**Activity:**
Your task is to give the data again, exactly, with every line intact.

[Collected data]
== Segment start ==

| Formula | Space group | Case | Functional | Result |
|---|---|---|---|---|
| La3RhIr | C2/m | - | r2SCAN | ρλ figure of merit along the worst transport axis 38.9 ×10⁻¹⁶ Ω m² |
| BaScOsO6 | P312 | - | r2SCAN | formation energy from the elements -2.3 eV per atom |
| C17H18O4 | Cc | - | HSE06 | theoretical E_gap 3.4 eV |
| GdNiAl4Ge2 | R-3m | 155Gd Mössbauer spectrum | r2SCAN | Gd Mössbauer isomer shift with respect to a source in SmPd3 0.54 mm/s; signed quadrupole coupling constant (QCC) of Gd 1.03 mm/s; Vzz(Gd) 2.35 ×10²¹ V/m²; asymmetry parameter η of the Gd EFG tensor 0.00 |
| CmTa2O7 | C2/m | - | r2SCAN | Cm 6d orbital occupancy per atom 1.2; centroid of the occupied Cm 6d PDOS (EF = 0) -3.41 eV; Cm 5f orbital occupancy per atom 6.9; centroid of the occupied Cm 5f PDOS (EF = 0) -1.77 eV; Ta 5d electron count per atom (filled states) 2.3; DOS-weighted average of E − EF over occupied Ta 5d states -4.19 eV |
| Zr2RuZn | P4/mmm | - | r2SCAN | shear elastic modulus 63.0 GPa; elastic modulus 165 GPa; negative ratio of transverse to axial strain 0.31; mass per unit volume 8.11 g/cm³; bulk modulus −V(∂P/∂V) 145 GPa; universal anisotropy index (5G_V/GR + KV/KR − 6) 0.19 |
| CaNi2Zn3 | P6/mmm | - | r2SCAN | ε′(633 nm) -5.7; imaginary relative permittivity (2nk) at 633 nm 13 |
| Hf2Fe5B4 | Fmmm | - | r2SCAN | Hf 5d projected DOS at the Fermi level (states/eV per Hf atom) 0.45; Fe 3d projected DOS at the Fermi level (states/eV per Fe atom) 0.73; B 2p projected DOS at the Fermi level (states/eV per B atom) 0.12 |
| NH4LiPO3F | P2_1/c | - | r²SCAN + spin-orbit coupling | SOC-induced valence-band spin splitting 0.00 meV; valence-band spin-splitting constant 0.00 eV Å; conduction-electron spin splitting 0.00 meV; coefficient α of the linear-in-k spin splitting in the conduction band 0.00 eV Å |
| CaY3S4 | Pmmm | - | r2SCAN | visible transmittance T_vis at a film thickness of 10 nm 79 %; spectral width of the hyperbolic regime 0.23 eV; average interband contribution to Im(ε) in the 800–2500 nm range 16 |
| Mn4Co5Zn | P4/mmm | - | r2SCAN | Drude plasma frequency 3.07 eV; rms Fermi velocity ⟨v_F²⟩^(1/2) 2.34 ×10⁵ m/s; product of electrical resistivity ρ and carrier mean free path λ 14.2 ×10⁻¹⁶ Ω m²; ωp,min 0.75 eV; maximum plasma frequency 3.72 eV; resistivity scaling figure of merit ρλ for the best axis 9.66 ×10⁻¹⁶ Ω m² |
| ZnNiP2O7 | P2_1/c | - | r²SCAN+U | stiffness coefficient c44 63.8 GPa; stiffness coefficient c55 65.4 GPa; stiffness coefficient c66 59.3 GPa; stiffness coefficient c15 -18.6 GPa; stiffness coefficient c25 -22.7 GPa; stiffness coefficient c35 6.1 GPa |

== Segment end ==

**Solution for this problem:**
| Formula | Space group | Case | Functional | Result |
|---|---|---|---|---|
| La3RhIr | C2/m | - | r2SCAN | ρλ figure of merit along the worst transport axis 38.9 ×10⁻¹⁶ Ω m² |
| BaScOsO6 | P312 | - | r2SCAN | formation energy from the elements -2.3 eV per atom |
| C17H18O4 | Cc | - | HSE06 | theoretical E_gap 3.4 eV |
| GdNiAl4Ge2 | R-3m | 155Gd Mössbauer spectrum | r2SCAN | Gd Mössbauer isomer shift with respect to a source in SmPd3 0.54 mm/s; signed quadrupole coupling constant (QCC) of Gd 1.03 mm/s; Vzz(Gd) 2.35 ×10²¹ V/m²; asymmetry parameter η of the Gd EFG tensor 0.00 |
| CmTa2O7 | C2/m | - | r2SCAN | Cm 6d orbital occupancy per atom 1.2; centroid of the occupied Cm 6d PDOS (EF = 0) -3.41 eV; Cm 5f orbital occupancy per atom 6.9; centroid of the occupied Cm 5f PDOS (EF = 0) -1.77 eV; Ta 5d electron count per atom (filled states) 2.3; DOS-weighted average of E − EF over occupied Ta 5d states -4.19 eV |
| Zr2RuZn | P4/mmm | - | r2SCAN | shear elastic modulus 63.0 GPa; elastic modulus 165 GPa; negative ratio of transverse to axial strain 0.31; mass per unit volume 8.11 g/cm³; bulk modulus −V(∂P/∂V) 145 GPa; universal anisotropy index (5G_V/GR + KV/KR − 6) 0.19 |
| CaNi2Zn3 | P6/mmm | - | r2SCAN | ε′(633 nm) -5.7; imaginary relative permittivity (2nk) at 633 nm 13 |
| Hf2Fe5B4 | Fmmm | - | r2SCAN | Hf 5d projected DOS at the Fermi level (states/eV per Hf atom) 0.45; Fe 3d projected DOS at the Fermi level (states/eV per Fe atom) 0.73; B 2p projected DOS at the Fermi level (states/eV per B atom) 0.12 |
| NH4LiPO3F | P2_1/c | - | r²SCAN + spin-orbit coupling | SOC-induced valence-band spin splitting 0.00 meV; valence-band spin-splitting constant 0.00 eV Å; conduction-electron spin splitting 0.00 meV; coefficient α of the linear-in-k spin splitting in the conduction band 0.00 eV Å |
| CaY3S4 | Pmmm | - | r2SCAN | visible transmittance T_vis at a film thickness of 10 nm 79 %; spectral width of the hyperbolic regime 0.23 eV; average interband contribution to Im(ε) in the 800–2500 nm range 16 |
| Mn4Co5Zn | P4/mmm | - | r2SCAN | Drude plasma frequency 3.07 eV; rms Fermi velocity ⟨v_F²⟩^(1/2) 2.34 ×10⁵ m/s; product of electrical resistivity ρ and carrier mean free path λ 14.2 ×10⁻¹⁶ Ω m²; ωp,min 0.75 eV; maximum plasma frequency 3.72 eV; resistivity scaling figure of merit ρλ for the best axis 9.66 ×10⁻¹⁶ Ω m² |
| ZnNiP2O7 | P2_1/c | - | r²SCAN+U | stiffness coefficient c44 63.8 GPa; stiffness coefficient c55 65.4 GPa; stiffness coefficient c66 59.3 GPa; stiffness coefficient c15 -18.6 GPa; stiffness coefficient c25 -22.7 GPa; stiffness coefficient c35 6.1 GPa |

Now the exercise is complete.